-- What the task requires --
Only the lines holding "crystalline" are wanted; find them in the listing and return each one.

-- Records for this exercise --
══════════════════════════════

A fitted model's guesses for known or invented materials (not calculations).

When amorphous Ba0.6Zr0.4O1.4 on GaN is calculated with ML-r2SCAN with hybrid band edges (remark: a learned potential made the glass; this method failed a lab check), the electron barrier is 1.57 eV.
# Output of a DFT surrogate for known or invented materials (not simulated directly)

crystal & theory & remark & unrelaxed work of separation [J/m²] \\
\hline
Zn on top of amorphous SiO₂ & ML-DFT (r2SCAN) & a learned potential made the glass & 0.21 \\
Zr₃Sr on top of amorphous Al₂O₃ & ML-DFT (r2SCAN) & a learned potential made the glass & 2.52 \\
largely disordered La3Cu on amorphous Al2O3 with 2 O/nm² between them & ML-DFT (r2SCAN) & a learned potential made the glass & 3.75 \\
crystalline Ni₃Ti on top of amorphous Al₂O₃, with 2 interfacial O atoms per nm² & ML-DFT (r2SCAN) & a learned potential made the glass & 3.07 \\
Sb₃Be on top of amorphous SiO₂ & ML-DFT (r2SCAN) & a learned potential made the glass & 0.31 \\
crystalline HfAuN2 on amorphous ZrO2 with 4.5 O/nm² between them & ML-DFT (r2SCAN) & a learned potential made the glass & 4.07 \\
Sn₃Ru on top of amorphous Al₂O₃ & ML-DFT (r2SCAN) & a learned potential made the glass & 0.33 \\
AlNi on top of amorphous Al₂O₃, with 4.5 interfacial O atoms per nm² & ML-DFT (r2SCAN) & a learned potential made the glass & 3.01 \\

Estimates, from a fitted model

Columns: ML-estimated band gap energy [electron-volts]; ML-estimated enthalpy of formation from the elements [eV/atom]; ML-estimated Debye temperature [kelvins]
Nb1.96Ta0.04O5: 3.4 -2.82 438
Li2Ca3Cu3P10O32: 3.5 -2.50 469
Bi1.7Sb0.3S3: 1.2 -0.31 189
KGaTe2 (No. 140): 1.6 -0.81 165
Mg0.92Ga0.01Sb0.08Te0.99: 2.5 -0.97 200
CoHg2O3: 1.9 -0.79 190
Sr2Tl2SnGeS7: 2.5 -1.09 202
Fe0.29Cu0.71O: 1.4 -1.07 362
Li0.61In0.4688Ga0.1562Si0.385S2: 3.7 -1.04 297
NbH6C2SeCl4.85F0.15: 2.3 -0.65 186
niobium oxide triiodide: 1.1 -1.13 139
potassium triiodide: 1.7 -0.84 97.0
As2Mg2Sr: 1.7 -1.08 346
Zn0.0195Cu0.6305Ga0.615Ge0.375O2 (No. 122): 2.6 -1.67 365
AlSnB14: 1.8 -0.05 900
Ba3Gd2Cu2S2O5: 2.9 -2.66 306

# Surrogate-model predictions

| Compound | Theory | Remark | p-SBH [eV] |
|---|---|---|---|
| β-Co(110) deposited on orthorhombic AlInN₂(010) [wurtzite (10-10)] | ML-r²SCAN+rVV10 with HSE06 band edges | this method failed a lab check | 1.83 |
| hexagonal Zr₅Si₃(101̄0) deposited on tetragonal HgI₂(001) | ML-r²SCAN+rVV10 with HSE06 band edges | this method failed a lab check | 1.38 |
# Estimates from a network trained on simulations for real and hypothetical materials (not first-principles results)

With ML-r2SCAN, we obtain for tetragonal RbVOF₄ (P4₁) a shear modulus of 10.2 GPa.
With ML-r²SCAN with HSE06 band edges, we obtain for WN on Si(001) (remark: this method failed a lab check) an electron barrier of 0.39 eV.
Calculations on orthorhombic calcium chromium antimonide (CaCrSb) (Pnma) with ML-r²SCAN+rVV10 yield a formation energy of -0.68 eV/atom.
Calculations on the AgNbO₃/AgSbO₃ interface, pseudomorphic on PbSn₀.₇₅Ti₀.₂₅O₃(001) with an ML model of a dielectric-dependent hybrid+SOC (remark: this method failed a lab check) yield an electron barrier from the first layer into the second of -1.41 eV.
Calculations on the amorphous SiO₂/HfO₂ interface modified by an oxide layer of 75 at.% Ga and 25 at.% Pr on a cation basis with ML-r2SCAN (remark: a learned potential made the glass; this method failed a lab check; the HfO2 is largely crystalline) yield a threshold shift of -0.135 V.
Calculations on trigonal LaZrSbO₆ (P312) with ML-r2SCAN yield an electronic permittivity of 3.89.
With ML-r²SCAN+rVV10 with HSE06 band edges, we obtain for the Ce(111)/Pb-terminated tetragonal perovskite-type PbTiO₃(100) interface an electron barrier of 0.60 eV.
With an ML model of a dielectric-dependent hybrid+SOC, we obtain for the KTaO₃/K₀.₅Ag₀.₅Ta₀.₅Sb₀.₅O₃ interface, pseudomorphic on CaZr₀.₇₅Ti₀.₂₅O₃(001) (remark: this method failed a lab check) an electron barrier from the first layer into the second of 0.93 eV.
With ML-r2SCAN, we obtain for a (1̄13)-oriented triclinic Mg₂TiNbO₅P surface (P1̄) an ionization potential of 4.69 eV.
With ML-r²SCAN+rVV10 with HSE06 band edges, we obtain for Pb incorporated on the Bi sublattice in trigonal calcium bismuth selenide (Ca₂Bi₂Se₅) (P3̄m1) (at the defect's most favorable μ limit) (remark: further charges may be stable) a formation energy with Fermi level in mid gap of -0.06 eV.
Calculations on RhW on amorphous SiO2 with ML-r2SCAN (remark: a learned potential made the glass; this method failed a lab check) yield an effective work function of 4.36 eV.
With ML-r2SCAN, we obtain for As/Fe site exchange in rhombohedral niobium iron nickel arsenide (NbFeNiAs) (R3m) (charge: 0) an energy to exchange two nearby atoms of 2.15 eV.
Estimates, from a fitted model

ML-estimated coefficient of thermal conductivity (LiBiSe2): 0.52 W/(m K)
ML estimates for materials that may not exist (not calculations):

When Ba2Ga5Sb [Pbam] is calculated with ML-DFT-r2SCAN, the maximum plasma frequency is 3.33 eV.

When LuAuAs [P63/mmc] is calculated with ML-DFT-r2SCAN, the maximum plasma frequency is 2.12 eV.

When GdY7Ga20Ir4 [Pm] is calculated with ML-DFT-r2SCAN, the maximum plasma frequency is 3.78 eV.

When RhInTe2 [Cmce] is calculated with ML-r2SCAN+rVV10, the maximum plasma frequency is 2.73 eV.

We ran ML-DFT-r2SCAN on SrCrN2 [Cmce] and found that its maximum plasma frequency is 1.90 eV.

We ran ML-DFT-r2SCAN on La6Hf7GaWAu [P3m1] and found that its maximum plasma frequency is 2.54 eV.

We ran ML-DFT-r2SCAN on Ca2MgRh2 [C2/c] and found that its maximum plasma frequency is 3.31 eV.

When Zr12Ga7Si5 [I4mm] is calculated with ML-DFT-r2SCAN, the maximum plasma frequency is 2.31 eV.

Neural-network predictions for materials that may not exist (not simulated directly):

Calculations on CuAl2(110) [I4/mcm] with a TaB2(0001) [P6/mmm] overlayer with ML-r2SCAN+rVV10 yield a contact potential difference of 0.46 eV.
Calculations on Sc2PuInS5 [Cmc21] with ML-r2SCAN+rVV10 yield a B/G of 1.79.
With ML-r2SCAN+rVV10 with HSE06 band edges, we obtain for LaSF(001) [P4/nmm]/RbYS2(10-14) [R-3m] a barrier height for electrons going from RbYS2 to LaSF of -1.64 eV.
Calculations on tetragonal TiIr5Zn2 [I4/mmm, #139] with ML-r2SCAN yield an ε″ (interband, 5 eV) of 8.20.
Calculations on monoclinic KPb(BF4)3 [Cm, #8] with ML-r2SCAN shifted to the HSE06 gap yield a static electronic birefringence of 0.0057.
Calculations on orthorhombic Y2MoO6 [P212121, #19] with ML-r2SCAN yield a vm of 3.79 km s⁻¹.
Calculations on triclinic C13H8I2O5 [P-1, #2] with ML-r2SCAN + SOC yield a conduction-band spin-splitting coefficient α of 0.0000 eV Å.
With ML-r2SCAN, we obtain for SrAl2S4 [Fddd] a pressure coefficient of the band gap dE_g/dP of -26 meV/GPa.
With ML-r2SCAN+rVV10, we obtain for SrPrInS4 [Pnma] a C13 of 38 GPa.
With ML-r2SCAN, we obtain for Fe3InO6 [Pc] a mh* (DOS) of 3.90 m₀.
Calculations on monoclinic CsTlZn3Pt4 [C2/m, #12] with ML-r2SCAN (remark: probably metallic, and in good metals electrons carry most of the heat) yield a minimum lattice thermal conductivity of 0.398 W/(m·K).
With ML-r2SCAN shifted to the HSE06 gap, we obtain for Th(SO3)2 [P21/c] a static index of refraction (electronic only) of 1.79.
Calculations on tetragonal Sn4YTe5 [I4/mmm, #139] with ML-r2SCAN+rVV10 yield a formation energy E_f calculated with spin–orbit coupling (SOC) of -0.56 eV atom⁻¹.
Calculations on the GaAs/SiGe (Ge content 93.75%) heterojunction, coherently strained to (001)-oriented GaSb with ML-HSE06 + SOC yield a predicted bandgap of Si0.0625Ge0.9375 of 0.142 eV.
With ML-r2SCAN, we obtain for monoclinic Al8V2ZnGeMo2 [P2/m, #10] an ε″ (interband, 5 eV) of 15.1.
With ML-r2SCAN+rVV10 shifted to the HSE06 gap, we obtain for orthorhombic HgZnS2 [Pmc21, #26] a refractive index for 589 nm light polarised parallel to the c-axis of 2.77.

1. Ca4 Ir3 O10 (space group P2₁/c), point defect Va(O) (q = 0), under oxygen-rich conditions: ML-r2SCAN formation energy before relaxation 3.91 eV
Estimates, from a fitted model

For each compound: ML-estimated Debye temperature [K]; ML-estimated melting point [K]; ML-estimated hardness [GPa]; ML-estimated atomic volume Ω [Å³]
Li3TaZn2O6: 470, 1600, 5.5, 9.8
ZrB4C4 (P4_2/n): 930, 2400, 23, 8.6
CuAu2Mn: 220, 1300, 2.3, 15.4
Co2SrO2 (cobalt strontium oxide): 350, 1700, 6.3, 13.5
Zr0.08Ti0.92O2 (zirconium titanium oxide): 680, 1900, 9, 10.8
Nb1.52In1.48 intermetallic: 300, 1700, 3.6, 19.6
Mn3Sr2As2S2: 260, 1600, 3.3, 22
Nd0.551Eu0.029Rh0.36Se2: 230, 1500, 2.7, 22
WO2.36F0.64: 320, 1400, 7.9, 13.5
CdNiSe5 (cadmium nickel selenide): 210, 870, 2.0, 23
Sr7Zr3 intermetallic: 160, 1000, 0.8, 42
YGe3 (yttrium germanide): 330, 1200, 2.8, 19.8
Cr0.8V0.2Sb: 310, 1300, 4.3, 19.9
HfMgPd intermetallic: 230, 1500, 5.2, 18.8
Cd0.96Ga0.04 intermetallic: 190, 560, 0.63, 22
Tl6Si2O13: 290, 1300, 5.0, 13.1
Mo1.6Re3.4Ga3 intermetallic: 360, 1900, 7.1, 14.9
Sr2FeReO6: 400, 1800, 9, 12.3
LaSn1.7Pb1.3 intermetallic: 170, 1200, 1.0, 29
Nb4Mn3Se16: 210, 1200, 2.3, 22
Zn6Ga16Pt7 intermetallic: 270, 1000, 5.1, 16.2
Zr0.0015Cu0.0485Te2.9As1.9: 180, 650, 1.4, 28
Mn2PdRh intermetallic: 350, 1700, 3.2, 14.6
SrSi12Pt4: 300, 1400, 10, 16.5
Ta0.04Pd0.96 intermetallic (Im-3m): 270, 1700, 1.2, 14.9
CrSTa2 (Im-3m): 340, 2100, 9, 15.3
PdRuSn3 intermetallic: 230, 1200, 4.3, 19.9
Li3BiMo4: 280, 1400, 3.5, 16.1
Sr2MgSb2 (strontium magnesium antimonide): 230, 1400, 2.9, 33
LiNi2: 420, 1300, 3.3, 12.0
S3Be2: 490, 1200, 4.3, 15.8
La0.9Y0.1 intermetallic: 150, 1200, 0.50, 37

══════════════════════════════

-- Written solution --
crystalline Ni₃Ti on top of amorphous Al₂O₃, with 2 interfacial O atoms per nm² & ML-DFT (r2SCAN) & a learned potential made the glass & 3.07 \\
crystalline HfAuN2 on amorphous ZrO2 with 4.5 O/nm² between them & ML-DFT (r2SCAN) & a learned potential made the glass & 4.07 \\
Calculations on the amorphous SiO₂/HfO₂ interface modified by an oxide layer of 75 at.% Ga and 25 at.% Pr on a cation basis with ML-r2SCAN (remark: a learned potential made the glass; this method failed a lab check; the HfO2 is largely crystalline) yield a threshold shift of -0.135 V.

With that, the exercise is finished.